> _TASK TO CARRY OUT_
In the listing below, locate the line that contains "- Fe2Pd in P4/mmm, No." and the line that contains "- Bi7Te in Pnnm, No.". Restate word for word those two lines and every line between them, and nothing else.

> _SUPPLIED DATA_
DFT results

- ordered Ga0.2Al0.8N in R3m, No. 160, temperature: 300, grain: 20: r²SCAN κph ∥ c (300 K, BTE, r2SCAN) 58.63 W/mK
- Rb3CuAu3 in Cmcm, No. 63: r²SCAN spectral bandwidth of optical hyperbolicity 0.00 eV, C* value in CIELAB colour space 5, L* 70, redness (a*) 0.00, yellowness (b*) 5, smallest principal value of ħω_p 2.13 eV
- SrMg3Cd2 in P6/mmm: r2SCAN, for the best-conducting or the mean polarisation energy ħω_pl of the lowest plasma resonance (highest-conductivity or mean polarisation) 8.99 eV
- MgCuSn in F-43m, No. 216, wavelength: 800, thickness: 10: GGA-PBEsol redness (a*) -3, yellowness (b*) -31, C* value in CIELAB colour space 31, α_sol (flat surface) 33 %, visible light transmittance of a film 10 nm thick 41 %, spectral bandwidth of optical hyperbolicity 0.00 eV
- brannerite-type CdV2O6 in C2/m: a fit to the RPA's screening (on r2SCAN's bands) range-separation parameter 1.40 Å⁻¹
- Y3ScO6 in Ia-3, No. 206: r²SCAN mass density 4.79 g/cm³, formation energy ΔEcp relative to the most competing phases 29 meV per atom, cohesive energy Ec 7.19 eV atom⁻¹
- columbite-type MgV2O6 in Pbcn: r2SCAN+U compression modulus 150 GPa
- Fe2Pd in P4/mmm, No. 123, start: r²SCAN: G₀W₀@r2SCAN inelastic lifetime τ of 2 eV electrons in the G0W0 approximation 2.6 fs, G0W0 electron inelastic scattering length at 2 eV 0.9 nm, hot-hole lifetime at 2 eV (G0W0) 6.9 fs, G0W0 hole inelastic mean free path at 2 eV 1.4 nm, G0W0 electron inelastic scattering length at 5 eV 1.0 nm, majority-to-minority spin ratio of the inelastic mean free path of 2 eV electrons in the G₀W₀ approximation 33.8
- (1 0 0) ZnSb2 surface in Pna21, No. 33: r²SCAN IP 4.59 eV
- Bi7Te in Pnnm, No. 58: r2SCAN+rVV10 mass density 9.44 g/cm³, formation energy ΔEcp relative to the most competing phases 28 meV per atom, cohesive energy Ec 2.57 eV atom⁻¹, total density of states (TDOS) at EF 0.15 per eV per atom
- chalcopyrite ZnSiAs2 in I-42d: G₀W₀@r2SCAN (with r2SCAN's spin-orbit coupling added) calculated lowest direct G₀W₀ quasiparticle gap including SOC 1.85 eV, calculated energy difference between the lowest direct and fundamental quasiparticle gaps (G₀W₀ including spin–orbit coupling) 0.00 eV
- NaLi11Ag6BiSb5 in P-4m2, No. 115: Meep, on r2SCAN with the gap of HSE06 (remark: a lower bound) wire grid polarizer contrast ratio at 365 nm 67.6 dB
- ScTi2N3 in Immm: r²SCAN r2SCAN square-wire resistivity ρ (w = 8 nm, T = 300 K) 25.2 micro-ohm cm
- Ca3P2F4 in Pmm2, No. 25: HSE calculated band gap 0.00 eV
- LaZr6Ni7In3Bi4 in R3, No. 146: r²SCAN calculated minimum direct band gap 0.62 eV
- V2Co3Sn2 in P-4m2, No. 115: r²SCAN net magnetization 0.43 Bohr magnetons per atom
- D019 WIr3: r²SCAN elastic shear modulus 209 GPa, Young's modulus E 531 GPa
- Ba4HfBi4 in P-43n, No. 218: r2SCAN+rVV10 V/N 43.1 Å3/atom
- (0001) CuZnS2 surface in R3m, No. 160: r²SCAN surface formation energy 0.39 J/m2
- LiTaNb2HO3 in P4/mmm, No. 123: r²SCAN ΔHf -1.66 eV atom⁻¹
- FeRh3O6 in R3: r2SCAN+U maximum local moment m_max 3.89 μ_B, saturation magnetic polarisation Js 0.00 T, FM stabilisation energy against the most favourable competing order -2 meV per magnetic atom
- SnF3 in R-3: r2SCAN+rVV10 ΔHf -2.62 eV atom⁻¹
- Ca2FeOsO6 in P21/c, No. 14: r2SCAN+U maximum local moment m_max 3.87 μ_B, saturation magnetic polarisation Js 0.00 T, FM stabilisation energy against the most favourable competing order -239.1 meV per magnetic atom
- BaRe2Os4B2 in I4/mmm, No. 139: BEEF-vdW ΔHf -0.02 eV atom⁻¹
- sulvanite-type Cu3VTe4 in P-43m, No. 215: r²SCAN ΔHf -0.30 eV atom⁻¹
- LaGeAsO6 in P312, No. 149: HSE V/N 12.2 Å3/atom
- (1 0 0) Bi2O3 surface in Iba2, No. 45: r2SCAN+rVV10 surface formation energy 0.38 J/m2
- ScTiCoNiAs2 in R3m, No. 160: Meep, on r2SCAN with the gap of HSE06 wire grid polarizer contrast ratio at 365 nm 49.3 dB, pass-axis transmittance of the wire grid at 365 nm 59 %
- SrFeO4 in I41/a: r²SCAN elastic shear modulus 28 GPa, Young's modulus E 74 GPa
- TlAgGeTe3 in P4/mcc, No. 124: r²SCAN compression modulus 17 GPa
- CrB-type YGe in Cmcm, No. 63: r²SCAN intermediate principal plasma energy normalized to the largest 0.53, α_sol (flat surface) 52 %, visible light transmittance of a film 10 nm thick 31 %, localized surface plasmon resonance quality factor −ε1/ε2 at 633 nm 0.00, R at 633 nm 39 %, polarization contrast in reflectance at 633 nm 2 points
- (1 0 1) Sr2AuTe surface in Cmcm, No. 63: r2SCAN+rVV10 surface formation energy 0.53 J/m2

> _RESULT OF THE EXERCISE_
- Fe2Pd in P4/mmm, No. 123, start: r²SCAN: G₀W₀@r2SCAN inelastic lifetime τ of 2 eV electrons in the G0W0 approximation 2.6 fs, G0W0 electron inelastic scattering length at 2 eV 0.9 nm, hot-hole lifetime at 2 eV (G0W0) 6.9 fs, G0W0 hole inelastic mean free path at 2 eV 1.4 nm, G0W0 electron inelastic scattering length at 5 eV 1.0 nm, majority-to-minority spin ratio of the inelastic mean free path of 2 eV electrons in the G₀W₀ approximation 33.8
- (1 0 0) ZnSb2 surface in Pna21, No. 33: r²SCAN IP 4.59 eV
- Bi7Te in Pnnm, No. 58: r2SCAN+rVV10 mass density 9.44 g/cm³, formation energy ΔEcp relative to the most competing phases 28 meV per atom, cohesive energy Ec 2.57 eV atom⁻¹, total density of states (TDOS) at EF 0.15 per eV per atom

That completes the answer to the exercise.